> _Exercise brief_:
Restate word for word the entries below, starting with the line with "amorphous SiO2/HfO2 with" and continuing through the line with "Si6P2Ir2C5O20 (space group". Include both of those lines and no others.

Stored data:
Approximate values from a learned model for real and hypothetical materials (not simulated directly)

TlCoZrS3 (space group P21/m), neutral Zr vacancy, Zr-rich by ML-r2SCAN → defect formation energy 5.82 eV
interface of Ba0.5Pb0.5ZrO3 with SrSnO3 (substrate: La0.5Bi0.5In0.5Y0.5O3(001)) by an ML model of a dielectric-dependent hybrid+SOC (remark: this method failed a lab check) → electron barrier from the first layer into the second -1.34 eV
interface of Al0.75Ga0.25As0.6875Sb0.3125 with AlAs0.25Sb0.75 (substrate: InP(001)) by ML-HSE06+SOC (remark: this method failed a lab check) → hole barrier from the first layer into the second -0.25 eV
interface between amorphous Hf0.6Ga0.4O1.8 and Si by ML-r2SCAN with hybrid band edges (remark: a learned potential made the glass; this method failed a lab check) → electron barrier 0.98 eV
Ba2ThS4 (space group No. 42), (102) face by ML-r2SCAN+rVV10 → surface energy 0.70 J/m²
ZrSe2 monolayer on an Ir(100) electrode by ML-r2SCAN+rVV10 with HSE06 band edges (remark: this method failed a lab check) → electron barrier 0.50 eV
VO2 (space group No. 14) by ML-r2SCAN+U, with PBEsol+U's ε∞ → static permittivity 53.5
Rh5In2 (space group No. 72), diffusion of interstitial Rh, path: the easiest by ML-r2SCAN on a learned potential's paths → migration barrier 0.55 eV
amorphous SiO2 with an AlY overlayer by ML-r2SCAN (remark: a learned potential made the glass; this method failed a lab check) → effective work function 3.28 eV
VScO3 (space group No. 194) by ML-r2SCAN+U → energy of formation -3.18 eV per atom
RuAs3O7 (space group No. 20), (001) face by ML-r2SCAN → adsorption energy of OOH by r2SCAN 3.93 eV
Cd2GeSe4 (space group I-4) by ML-r2SCAN+rVV10 (remark: without LO-TO splitting) → top optical phonon 276 cm⁻¹
amorphous Al64Fe36 oxide by ML-r2SCAN+rVV10 (remark: a learned potential made the glass) → Young's modulus 138 GPa
non-crystalline Te-Si-Pb (10 at.% Si and 8 at.% Pb, balance Te) by an ML model of a learned potential → density 5.48 g/cm³
amorphous Al41Si30La29 oxide by an ML model of a learned potential → density 3.88 g/cm³
a-Co-B-W (40 at.% B and 6 at.% W, balance Co) by ML-r2SCAN (remark: a learned potential made the glass) → formation energy -0.03 eV/atom
MoSi2N4 monolayer on a Cd(0001) electrode by ML-r2SCAN+rVV10 → unrelaxed work of separation 0.35 J/m²
amorphous SiO2/HfO2 with an oxide layer of 75% Ga and 25% Ti by ML-r2SCAN (remark: a learned potential made the glass; this method failed a lab check; the HfO2 is largely crystalline) → threshold shift 0.108 V
Si6P2Ir2C5O20 (space group No. 2) by ML-r2SCAN+rVV10 → shear modulus 20.6 GPa
interface of AlAs0.0625Sb0.9375 with In0.0625Al0.9375Sb (substrate: GaSb(001)) by ML-HSE06+SOC (remark: this method failed a lab check) → hole barrier from the first layer into the second -0.10 eV
K(110)/BaO-terminated cubic perovskite-structured BaSnO3(001) interface by ML-r2SCAN+rVV10 (remark: this method failed a lab check) → work of separation 0.42 J/m²
Cu(111)/rock salt-structured BaO(001) interface by ML-r2SCAN+rVV10 with HSE06 band edges → electron barrier 1.69 eV
GaTiSe3 (space group R3m) by ML-r2SCAN+rVV10 → estimated band gap 0.00 eV
Li7EuH18Ir3 (space group Cm), at 300 K by ML-r2SCAN → isotopically pure lattice thermal conductivity 2.18 W/(m K)
Ba2Mn2S5 (space group No. 123), (100) face by ML-r2SCAN → surface energy 0.46 J/m²
Sr3Ga3Si2VO14 (space group P321) by ML-r2SCAN → electronic permittivity 3.45
crystalline NbC on amorphous HfSiO4 by ML-r2SCAN (remark: a learned potential made the glass; this method failed a lab check) → effective work function 4.38 eV
Mg2GaTaN4 (space group P2/m) by ML-r2SCAN → bulk modulus 206 GPa
InGa7N8 (space group No. 8), substitutional S on the N site by ML-r2SCAN with HSE06 band edges (remark: further charges may be stable) → transition level above valence band (0/-1) 3.03 eV
Na2Y2PaS6 (space group No. 12), Y and Na on each other's sites, charge: 0 by ML-r2SCAN+rVV10 → energy to exchange two nearby atoms 0.51 eV
Ag2GeS3(100) (Cmc21) covered by PtSi(011) (Pnma) by ML-r2SCAN+rVV10 (remark: this method failed a lab check) → work of separation 0.90 J/m²
GaP/GaAs0.0625Sb0.9375 on InP(001) by ML-HSE06+SOC (remark: this method failed a lab check) → electron barrier from the first layer into the second 0.51 eV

# Predictions of a model fitted to DFT (not first-principles results)

ML-r2SCAN gives Li2BaV4O12 (P4/nbm) an estimated minimum vertical gap between the valence and conduction bands of 3.37 eV.

ML-HSE06+D3 predicts that ordered Hg0.5Mg0.5O (C2/m, monoclinic) has an estimated minimum vertical gap between the valence and conduction bands of 3.49 eV.

ML-r2SCAN gives Y2Mg3Be2S9 (P-1) an estimated minimum vertical gap between the valence and conduction bands of 1.93 eV.

ML-r²SCAN+rVV10 predicts that Fr8Sb2Po (Immm, orthorhombic) has an estimated minimum vertical gap between the valence and conduction bands of 0.62 eV.

ML-HSE06 predicts that 1:2 ordered perovskite Ta2MgBa3O9 has an estimated minimum vertical gap between the valence and conduction bands of 5.01 eV.

ML-HSE06 predicts that Yb3NbMoO10 (C2/c) has an estimated minimum vertical gap between the valence and conduction bands of 3.81 eV.

ML-r²SCAN+U+rVV10 predicts that MgTeO4 (Cmcm, orthorhombic) has an estimated minimum vertical gap between the valence and conduction bands of 2.39 eV.

ML-r²SCAN+rVV10 predicts that Cs8Ni3BiP8S28 (C2/c) has an estimated minimum vertical gap between the valence and conduction bands of 0.77 eV.

ML-HSE06 gives Ga4Mg2Ge2Se9O3 (R3, rhombohedral) an estimated minimum vertical gap between the valence and conduction bands of 2.49 eV.

ML-HSE06 gives SnCdLi2Br6 (R3, rhombohedral) an estimated minimum vertical gap between the valence and conduction bands of 3.57 eV.

ML-HSE06 predicts that LuAgZrS4 (Pnma) has an estimated minimum vertical gap between the valence and conduction bands of 1.95 eV.

ML-r²SCAN+rVV10 gives SnMg3CeAs4 (Pnma, orthorhombic) an estimated minimum vertical gap between the valence and conduction bands of 0.38 eV.

ML-r²SCAN+rVV10 gives Pt3SrSe4 (R-3m, rhombohedral) an estimated minimum vertical gap between the valence and conduction bands of 0.74 eV.

ML-HSE06 gives Rb5GeP3 (Pnma, orthorhombic) an estimated minimum vertical gap between the valence and conduction bands of 1.59 eV.

ML-HSE06+D3 gives Al3AgP2Te2 (P-4m2, tetragonal) an estimated minimum vertical gap between the valence and conduction bands of 1.46 eV.

ML-r²SCAN+rVV10 predicts that InRb3OS2 (C2/m, monoclinic) has an estimated minimum vertical gap between the valence and conduction bands of 2.61 eV.

ML-r2SCAN gives BeAg2GeO4 (C2, monoclinic) an estimated minimum vertical gap between the valence and conduction bands of 1.11 eV.

ML-HSE06 gives FeTe7Se8O32 (P1, triclinic) an estimated minimum vertical gap between the valence and conduction bands of 2.72 eV.

ML-HSE06 gives C10H17F5ORuS2 (P-1, triclinic) an estimated minimum vertical gap between the valence and conduction bands of 4.34 eV.

ML-r²SCAN+U predicts that Tl2CoCl4Ni2 (C2/m, monoclinic) has an estimated minimum vertical gap between the valence and conduction bands of 2.16 eV.

ML-r²SCAN+U gives CaHoV2O6 (Pc) (remark: 4f levels left out) an estimated minimum vertical gap between the valence and conduction bands of 0.67 eV.

ML-HSE06 predicts that Mg5HgSe6 (C2/m) has an estimated minimum vertical gap between the valence and conduction bands of 1.70 eV.

ML-r2SCAN gives YIO7Se (P1, triclinic) an estimated minimum vertical gap between the valence and conduction bands of 3.70 eV.

ML-HSE06 gives Se32Mg32N2O4Mn4 (P-1) an estimated minimum vertical gap between the valence and conduction bands of 1.50 eV.

ML-HSE06 gives Na2P3 (Fmmm, orthorhombic) an estimated minimum vertical gap between the valence and conduction bands of 1.20 eV.

ML-r²SCAN+U gives KCuH4 (C2/c) an estimated minimum vertical gap between the valence and conduction bands of 3.31 eV.

ML-r2SCAN gives CaTe2Pd2Se3O18 (C2/c, monoclinic) an estimated minimum vertical gap between the valence and conduction bands of 1.69 eV.

ML-HSE06 predicts that LiLa2AgTe4 (P21) has an estimated minimum vertical gap between the valence and conduction bands of 1.55 eV.

ML-HSE06 gives Pb2CsTlCl6 (R3, rhombohedral) an estimated minimum vertical gap between the valence and conduction bands of 3.77 eV.

ML-PBEsol gives TiMgGaLaO6 (P42/nnm, tetragonal) an estimated minimum vertical gap between the valence and conduction bands of 2.62 eV.

ML-HSE06 gives SbOF3 (P-421m, tetragonal) an estimated minimum vertical gap between the valence and conduction bands of 4.29 eV.

ML-HSE06 gives K5H3Cl2 (C2/m, monoclinic) an estimated minimum vertical gap between the valence and conduction bands of 4.83 eV.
# Surrogate-model predictions (not simulated directly)

When a-As₆₂Te₂₂In₁₆ is calculated with ML-r2SCAN with HSE06's shift (remark: a learned potential made the glass; this method failed a lab check), the predicted Tauc gap is 0.64 eV.

We ran ML-r2SCAN with HSE06's shift on amorphous Hf91La9 oxynitride with 44% N (remark: a learned potential made the glass; this method failed a lab check) and found that its predicted Tauc gap is 3.32 eV.

We ran ML-r2SCAN with HSE06's shift on amorphous Ni oxide (remark: a learned potential made the glass; this method failed a lab check) and found that its predicted Tauc gap is 4.15 eV.

When amorphous Ga19Te53Sb28 is calculated with ML-r2SCAN with HSE06's shift (remark: a learned potential made the glass; this method failed a lab check), the predicted Tauc gap is 0.74 eV.

When a-Zr₀.₅₃Ti₀.₃₃Hf₀.₁₄O₂ is calculated with ML-r2SCAN with HSE06's shift (remark: a learned potential made the glass; this method failed a lab check), the predicted Tauc gap is 4.34 eV.

We ran ML-r2SCAN with HSE06's shift on amorphous Zr61Si28Hf11 oxide (remark: a learned potential made the glass; this method failed a lab check) and found that its predicted Tauc gap is 5.35 eV.

When amorphous In40Zn28Y20Al12 oxide is calculated with ML-r2SCAN with HSE06's shift (remark: a learned potential made the glass; this method failed a lab check), the predicted Tauc gap is 2.79 eV.

We ran ML-r2SCAN with HSE06's shift on a-Al₂O₃-SiO₂-K₂O (34.7 mol% SiO₂ and 9.9 mol% K₂O, balance Al₂O₃) (remark: a learned potential made the glass; this method failed a lab check) and found that its predicted Tauc gap is 5.75 eV.

We ran ML-r2SCAN with HSE06's shift on a-HfO₂-SiO₂-La₂O₃ (37.2 mol% SiO₂ and 9.3 mol% La₂O₃, balance HfO₂) (remark: a learned potential made the glass; this method failed a lab check) and found that its predicted Tauc gap is 5.90 eV.

We ran ML-r2SCAN with HSE06's shift on a-Te₃₂Se₂₆Sb₂₁Ge₂₁ (remark: a learned potential made the glass; this method failed a lab check) and found that its predicted Tauc gap is 0.80 eV.

When a-La₂O₃-TiO₂-Nb₂O₅ (39.4 mol% La₂O₃ and 12.1 mol% Nb₂O₅, balance TiO₂) is calculated with ML-r2SCAN with HSE06's shift (remark: a learned potential made the glass; this method failed a lab check), the predicted Tauc gap is 4.57 eV.

We ran ML-r2SCAN with HSE06's shift on a-La₂O₃-ZrO₂-HfO₂-TiO₂ (25.9 mol% HfO₂, 21.2 mol% TiO₂ and 17.6 mol% La₂O₃, balance ZrO₂) (remark: a learned potential made the glass; this method failed a lab check) and found that its predicted Tauc gap is 4.60 eV.

When a-SiO₂-SrO-B₂O₃-Al₂O₃ (29.4 mol% SrO, 12.4 mol% B₂O₃ and 5.3 mol% Al₂O₃, balance SiO₂) is calculated with ML-r2SCAN with HSE06's shift (remark: a learned potential made the glass; this method failed a lab check), the predicted Tauc gap is 6.58 eV.

When amorphous Cu58Ti27Si15 oxynitride with 30% N is calculated with ML-r2SCAN with HSE06's shift (remark: a learned potential made the glass; this method failed a lab check), the predicted Tauc gap is 3.12 eV.

When Si0.81Ba0.11Mg0.08OxNy glass (N/(N+O) = 0.85) is calculated with ML-r2SCAN with HSE06's shift (remark: a learned potential made the glass; this method failed a lab check), the predicted Tauc gap is 4.37 eV.

We ran ML-r2SCAN with HSE06's shift on a-As₄₀Se₂₄Ge₂₂Te₁₄ (remark: a learned potential made the glass; this method failed a lab check) and found that its predicted Tauc gap is 0.88 eV.

We ran ML-r2SCAN with HSE06's shift on amorphous Mo46Sn37Ge17 oxide (remark: a learned potential made the glass; this method failed a lab check) and found that its predicted Tauc gap is 3.81 eV.

We ran ML-r2SCAN with HSE06's shift on a-SiO₂-ZnO (49 mol% ZnO, balance SiO₂) (remark: a learned potential made the glass; this method failed a lab check) and found that its predicted Tauc gap is 4.13 eV.

When a-Se₇₅Ge₁₆As₉ is calculated with ML-r2SCAN with HSE06's shift (remark: a learned potential made the glass; this method failed a lab check), the predicted Tauc gap is 1.71 eV.

We ran ML-r2SCAN with HSE06's shift on a-Al₂O₃-HfO₂-TiO₂ (42.9 mol% Al₂O₃ and 7.1 mol% TiO₂, balance HfO₂) (remark: a learned potential made the glass; this method failed a lab check) and found that its predicted Tauc gap is 4.46 eV.

When a-Se₆₃Ge₂₁Te₁₆ is calculated with ML-r2SCAN with HSE06's shift (remark: a learned potential made the glass; this method failed a lab check), the predicted Tauc gap is 1.39 eV.

We ran ML-r2SCAN with HSE06's shift on a-SnO₂-WO₃-In₂O₃ (17.3 mol% WO₃ and 8.1 mol% In₂O₃, balance SnO₂) (remark: a learned potential made the glass; this method failed a lab check) and found that its predicted Tauc gap is 3.09 eV.

We ran ML-r2SCAN with HSE06's shift on amorphous Ta64Sr31Zr5 oxide (remark: a learned potential made the glass; this method failed a lab check) and found that its predicted Tauc gap is 4.94 eV.

When a-Al₂O₃-ZrO₂-HfO₂-Ta₂O₅ (29.6 mol% ZrO₂, 22.2 mol% HfO₂ and 10.4 mol% Ta₂O₅, balance Al₂O₃) is calculated with ML-r2SCAN with HSE06's shift (remark: a learned potential made the glass; this method failed a lab check), the predicted Tauc gap is 5.12 eV.

When a-SiO₂-Al₂O₃-TiO₂-HfO₂ (20.4 mol% TiO₂, 19.8 mol% Al₂O₃ and 18 mol% HfO₂, balance SiO₂) is calculated with ML-r2SCAN with HSE06's shift (remark: a learned potential made the glass; this method failed a lab check), the predicted Tauc gap is 4.47 eV.

We ran ML-r2SCAN with HSE06's shift on amorphous TiO₂/La₂O₃-doped HfO₂ (11.2 mol% TiO₂ and 2 mol% La₂O₃) (remark: a learned potential made the glass; this method failed a lab check) and found that its predicted Tauc gap is 4.43 eV.

When amorphous Na₂O-doped SiO₂ (15.6 mol% Na₂O) is calculated with ML-r2SCAN with HSE06's shift (remark: a learned potential made the glass; this method failed a lab check), the predicted Tauc gap is 6.20 eV.

We ran ML-r2SCAN with HSE06's shift on a-Si₀.₅₁Sr₀.₂₆Al₀.₂₃O₀.₇₆N₀.₅₈ (remark: a learned potential made the glass; this method failed a lab check) and found that its predicted Tauc gap is 4.77 eV.

We ran ML-r2SCAN with HSE06's shift on amorphous WO₃/La₂O₃-doped SiO₂ (9.6 mol% WO₃ and 7 mol% La₂O₃) (remark: a learned potential made the glass; this method failed a lab check) and found that its predicted Tauc gap is 5.12 eV.

We ran ML-r2SCAN with HSE06's shift on amorphous Zr94Mg6 oxynitride with 34% N (remark: a learned potential made the glass; this method failed a lab check) and found that its predicted Tauc gap is 3.28 eV.

When a-La₂O₃-ZrO₂-HfO₂ (31.6 mol% La₂O₃ and 28.9 mol% HfO₂, balance ZrO₂) is calculated with ML-r2SCAN with HSE06's shift (remark: a learned potential made the glass; this method failed a lab check), the predicted Tauc gap is 5.27 eV.

When amorphous Ta77Ge19Te4 oxide is calculated with ML-r2SCAN with HSE06's shift (remark: a learned potential made the glass; this method failed a lab check), the predicted Tauc gap is 4.70 eV.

> _Exercise solution_:
amorphous SiO2/HfO2 with an oxide layer of 75% Ga and 25% Ti by ML-r2SCAN (remark: a learned potential made the glass; this method failed a lab check; the HfO2 is largely crystalline) → threshold shift 0.108 V
Si6P2Ir2C5O20 (space group No. 2) by ML-r2SCAN+rVV10 → shear modulus 20.6 GPa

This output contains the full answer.